Which lines below fall between the one containing "r²SCAN run on Sc4Ag2ZnGa" and the one containing "r²SCAN run on cubic"? Repeat them exactly, counting both of those lines, and add nothing else.

START Source data

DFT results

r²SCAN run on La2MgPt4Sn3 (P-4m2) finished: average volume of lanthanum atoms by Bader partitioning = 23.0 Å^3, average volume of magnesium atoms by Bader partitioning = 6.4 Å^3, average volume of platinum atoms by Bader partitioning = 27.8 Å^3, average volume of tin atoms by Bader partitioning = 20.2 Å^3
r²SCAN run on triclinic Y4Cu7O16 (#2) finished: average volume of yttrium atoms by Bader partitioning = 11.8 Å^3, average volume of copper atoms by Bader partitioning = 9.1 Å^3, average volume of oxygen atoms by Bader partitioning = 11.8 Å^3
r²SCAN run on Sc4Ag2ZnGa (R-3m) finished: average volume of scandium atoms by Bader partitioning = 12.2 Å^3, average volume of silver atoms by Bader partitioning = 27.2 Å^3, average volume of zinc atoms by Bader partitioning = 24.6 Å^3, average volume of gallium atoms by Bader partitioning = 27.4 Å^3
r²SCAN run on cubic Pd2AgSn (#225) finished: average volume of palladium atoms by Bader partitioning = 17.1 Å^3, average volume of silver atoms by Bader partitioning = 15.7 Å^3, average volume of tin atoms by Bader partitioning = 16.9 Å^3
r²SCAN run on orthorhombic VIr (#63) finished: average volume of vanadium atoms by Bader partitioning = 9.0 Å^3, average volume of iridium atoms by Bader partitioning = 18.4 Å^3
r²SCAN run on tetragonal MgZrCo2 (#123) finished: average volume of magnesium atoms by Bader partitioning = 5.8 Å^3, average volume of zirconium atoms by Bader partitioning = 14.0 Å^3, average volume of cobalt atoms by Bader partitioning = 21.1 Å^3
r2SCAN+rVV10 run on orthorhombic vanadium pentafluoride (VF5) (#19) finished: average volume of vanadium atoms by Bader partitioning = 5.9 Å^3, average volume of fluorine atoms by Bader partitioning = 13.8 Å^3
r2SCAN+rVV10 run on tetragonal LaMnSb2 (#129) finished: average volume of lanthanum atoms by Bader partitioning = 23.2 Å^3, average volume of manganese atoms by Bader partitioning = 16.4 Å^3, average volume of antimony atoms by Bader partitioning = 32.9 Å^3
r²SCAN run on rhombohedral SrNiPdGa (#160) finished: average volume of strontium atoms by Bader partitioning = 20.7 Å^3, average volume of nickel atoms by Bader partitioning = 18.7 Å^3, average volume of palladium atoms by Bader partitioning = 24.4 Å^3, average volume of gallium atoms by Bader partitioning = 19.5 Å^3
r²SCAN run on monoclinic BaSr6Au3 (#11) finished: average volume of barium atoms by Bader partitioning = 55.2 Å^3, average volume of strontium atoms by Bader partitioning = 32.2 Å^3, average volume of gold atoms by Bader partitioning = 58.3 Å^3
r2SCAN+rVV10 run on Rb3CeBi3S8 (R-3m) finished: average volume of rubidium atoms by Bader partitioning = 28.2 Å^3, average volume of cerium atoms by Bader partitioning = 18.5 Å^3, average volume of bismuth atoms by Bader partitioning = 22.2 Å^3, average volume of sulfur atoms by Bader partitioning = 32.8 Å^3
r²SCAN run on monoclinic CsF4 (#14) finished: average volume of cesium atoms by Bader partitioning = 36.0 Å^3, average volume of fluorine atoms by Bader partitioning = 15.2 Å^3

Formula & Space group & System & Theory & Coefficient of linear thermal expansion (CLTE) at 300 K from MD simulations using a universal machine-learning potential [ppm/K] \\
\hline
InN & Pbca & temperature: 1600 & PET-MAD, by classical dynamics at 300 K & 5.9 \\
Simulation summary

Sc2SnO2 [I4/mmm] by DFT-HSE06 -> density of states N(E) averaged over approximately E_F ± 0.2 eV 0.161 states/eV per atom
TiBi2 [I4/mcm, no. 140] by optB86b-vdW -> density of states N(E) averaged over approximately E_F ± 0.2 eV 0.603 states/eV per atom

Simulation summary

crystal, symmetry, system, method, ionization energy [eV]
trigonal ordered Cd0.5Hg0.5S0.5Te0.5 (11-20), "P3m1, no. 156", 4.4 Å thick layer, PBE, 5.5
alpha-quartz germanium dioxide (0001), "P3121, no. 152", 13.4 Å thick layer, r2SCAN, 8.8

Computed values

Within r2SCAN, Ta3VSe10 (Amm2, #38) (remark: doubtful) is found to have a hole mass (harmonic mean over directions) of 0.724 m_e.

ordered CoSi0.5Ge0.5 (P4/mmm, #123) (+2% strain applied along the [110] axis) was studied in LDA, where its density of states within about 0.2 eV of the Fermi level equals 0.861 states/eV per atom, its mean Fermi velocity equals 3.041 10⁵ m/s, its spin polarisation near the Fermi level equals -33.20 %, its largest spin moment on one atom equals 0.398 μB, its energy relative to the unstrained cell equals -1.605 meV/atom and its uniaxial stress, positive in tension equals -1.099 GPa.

END Source data

▸ **Answer to this exercise**
r²SCAN run on Sc4Ag2ZnGa (R-3m) finished: average volume of scandium atoms by Bader partitioning = 12.2 Å^3, average volume of silver atoms by Bader partitioning = 27.2 Å^3, average volume of zinc atoms by Bader partitioning = 24.6 Å^3, average volume of gallium atoms by Bader partitioning = 27.4 Å^3
r²SCAN run on cubic Pd2AgSn (#225) finished: average volume of palladium atoms by Bader partitioning = 17.1 Å^3, average volume of silver atoms by Bader partitioning = 15.7 Å^3, average volume of tin atoms by Bader partitioning = 16.9 Å^3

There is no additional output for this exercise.